▸ **WHAT IS NEEDED**:
Your job is to set down the stretch of entries that opens with the line containing "Ni 7.345 0.839 3.989" and closes with the line containing "Ni 7.279 5.844 6.105". Keep both end lines, copy each exactly, and add nothing.
⟨
Relaxed structures from a DFT study of interstitial C at the coincidence interface of Pnma NiSi(010) with two sheets of graphene

They can include metastable forms and reference structures, such as a clean host or a free molecule. Learned potentials proposed many of the starting structures, and made any amorphous part.

A periodic cell (1 C, 48 Ni and 48 Si atoms), relaxed in r2SCAN+rVV10:
97
Lattice="10.1996 0 0 0 10.0119 0 0 0 11.1134" pbc="T T T"
Ni 7.249 2.491 0.525
Ni 2.147 5.844 0.528
Ni 7.267 5.844 0.523
Ni 7.249 9.197 0.524
Ni 2.158 2.511 0.552
Ni 2.158 9.18 0.551
Ni 4.68 2.513 1.238
Ni 9.803 2.507 1.205
Ni 4.736 5.844 1.212
Ni 9.786 5.844 1.21
Ni 4.68 9.174 1.236
Ni 9.804 9.18 1.205
Si 8.185 0.838 1.784
Si 3.113 4.201 1.799
Si 8.207 4.155 1.787
Si 3.113 7.488 1.799
Si 8.207 7.534 1.787
Si 3.085 0.839 1.865
Si 6.381 2.519 2.726
Si 1.283 2.556 2.705
Si 1.262 5.845 2.697
Si 6.468 5.844 2.701
Si 1.284 9.133 2.705
Si 6.38 9.169 2.726
Ni 4.849 0.838 3.288
Ni 9.837 0.837 3.297
Ni 9.885 4.161 3.314
Ni 4.833 4.288 3.27
Ni 4.834 7.401 3.271
Ni 9.884 7.53 3.314
C 1.681 0.839 3.446
Ni 7.345 0.839 3.989
Ni 2.214 4.217 3.985
Ni 7.369 4.174 3.993
Ni 2.215 7.471 3.985
Ni 7.367 7.515 3.992
Si 8.939 2.496 4.58
Si 3.892 2.775 4.571
Si 3.838 5.844 4.627
Si 8.949 5.845 4.576
Si 3.892 8.914 4.572
Si 8.938 9.193 4.581
Ni 3.031 0.839 4.942
Si 0.78 0.838 5.416
Si 5.622 0.837 5.462
Si 0.532 4.182 5.519
Si 5.708 4.185 5.526
Si 0.533 7.508 5.519
Si 5.708 7.503 5.527
Ni 7.255 2.476 6.081
Ni 2.147 5.844 6.111
Ni 7.279 5.844 6.105
Ni 7.256 9.212 6.081
Ni 2.152 2.694 6.183
Ni 2.152 8.995 6.183
Ni 9.838 2.441 6.74
Ni 9.837 9.247 6.74
Ni 4.694 2.493 6.759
⟩
▸ **RESPONSE**:
Ni 7.345 0.839 3.989
Ni 2.214 4.217 3.985
Ni 7.369 4.174 3.993
Ni 2.215 7.471 3.985
Ni 7.367 7.515 3.992
Si 8.939 2.496 4.58
Si 3.892 2.775 4.571
Si 3.838 5.844 4.627
Si 8.949 5.845 4.576
Si 3.892 8.914 4.572
Si 8.938 9.193 4.581
Ni 3.031 0.839 4.942
Si 0.78 0.838 5.416
Si 5.622 0.837 5.462
Si 0.532 4.182 5.519
Si 5.708 4.185 5.526
Si 0.533 7.508 5.519
Si 5.708 7.503 5.527
Ni 7.255 2.476 6.081
Ni 2.147 5.844 6.111
Ni 7.279 5.844 6.105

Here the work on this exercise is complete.